Task details
Every line in the data below from the one containing "At the HSE level, Ca2PdAu" down to the one containing "According to r2SCAN+rVV10, HfTiSSe₃", both included, must be retyped exactly; no other line is to appear.

<<<<

First-principles data

According to r²SCAN, InGa5Sb6 [P-4m2] has a frequency of the lowest Γ-point optical mode (negative values denote imaginary frequencies) of 37.00 1/cm, an average lattice thermal conductivity at 300 K of 17.01 W/(m·K), a κ_lat ⊥ c at 300 K of 18.95 W/(m·K), a c-axis κ_lat at 300 K of 13.13 W/(m·K) and a Tr(κL)/3 at 300 K with zero isotopic mass variance of 17.26 W/(m·K).
At the r2SCAN+D4 level, CaHN [No. 62] shows a frequency of the lowest Γ-point optical mode (negative values denote imaginary frequencies) of 140.7 1/cm, an orientationally averaged electronic relative permittivity εr,∞ of 4.359 and a direction-averaged n(0) of 2.088.
According to GGA-PBEsol, Zn₂HgCdS₄ [No. 111] ([110], [001] shear strain component = +3.6%) has a frequency of the lowest Γ-point optical mode (negative values denote imaginary frequencies) of 41.23 1/cm.
At the PET-MAD-S 1.6 (machine-learned potential) level, AuCs₄HCl₂ [No. 10] (+1% [010] uniaxial strain) shows a frequency of the lowest Γ-point optical mode (negative values denote imaginary frequencies) of 24.59 1/cm.
According to r²SCAN, CaIrSn [P4/nmm] (+3% biaxial strain in the (001) plane, other dimensions held) has a frequency of the lowest Γ-point optical mode (negative values denote imaginary frequencies) of 77.08 1/cm.
At the r²SCAN level, Cu₃BaO₄ [No. 65] (biaxial ε∥ = +2%, (010) plane) shows a frequency of the lowest Γ-point optical mode (negative values denote imaginary frequencies) of 100.4 1/cm.
According to PET-MAD-S 1.6 (machine-learned potential), MgAu2ZnSn [P3m1] has a frequency of the lowest Γ-point optical mode (negative values denote imaginary frequencies) of 38.88 1/cm.
At the HSE level, Ca2PdAu [Fm-3m] shows a frequency of the lowest Γ-point optical mode (negative values denote imaginary frequencies) of 48.84 1/cm.
According to r2SCAN+rVV10, HfTiSSe₃ [No. 156] (under an applied pressure of 0.5 GPa) has a frequency of the lowest Γ-point optical mode (negative values denote imaginary frequencies) of 27.27 1/cm.
At the GGA-PBEsol level, SnAl₂ZnAs₄ [No. 121] shows a frequency of the lowest Γ-point optical mode (negative values denote imaginary frequencies) of 74.27 1/cm.
At the r²SCAN level, Zn₅MgS₄Se₂ [No. 156] ((0001) in-plane biaxial strain of +2%, no out-of-plane cell relaxation) shows a frequency of the lowest Γ-point optical mode (negative values denote imaginary frequencies) of 37.06 1/cm, an orientationally averaged electronic relative permittivity εr,∞ of 5.389, a direction-averaged n(0) of 2.321 and a double refraction (ne − no) of -0.023.
According to HSE, Ru₃Ti₂Zr [No. 123] has a frequency of the lowest Γ-point optical mode (negative values denote imaginary frequencies) of 109.2 1/cm.
At the HSE06+D3 level, CsH2I [Pmmn] shows a frequency of the lowest Γ-point optical mode (negative values denote imaginary frequencies) of -173.1 1/cm.
According to HSE, Fe3Al [Fm-3m] (+2.4% biaxial strain in the (111) plane) has a frequency of the lowest Γ-point optical mode (negative values denote imaginary frequencies) of 194.6 1/cm.
According to GGA-PBEsol, In₄CuNi [No. 123] has a frequency of the lowest Γ-point optical mode (negative values denote imaginary frequencies) of 74.10 1/cm.
According to GGA-PBEsol, Mo₂TiSiC₄ [No. 156] has a frequency of the lowest Γ-point optical mode (negative values denote imaginary frequencies) of 111.7 1/cm.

>>>>

Solution for this problem
At the HSE level, Ca2PdAu [Fm-3m] shows a frequency of the lowest Γ-point optical mode (negative values denote imaginary frequencies) of 48.84 1/cm.
According to r2SCAN+rVV10, HfTiSSe₃ [No. 156] (under an applied pressure of 0.5 GPa) has a frequency of the lowest Γ-point optical mode (negative values denote imaginary frequencies) of 27.27 1/cm.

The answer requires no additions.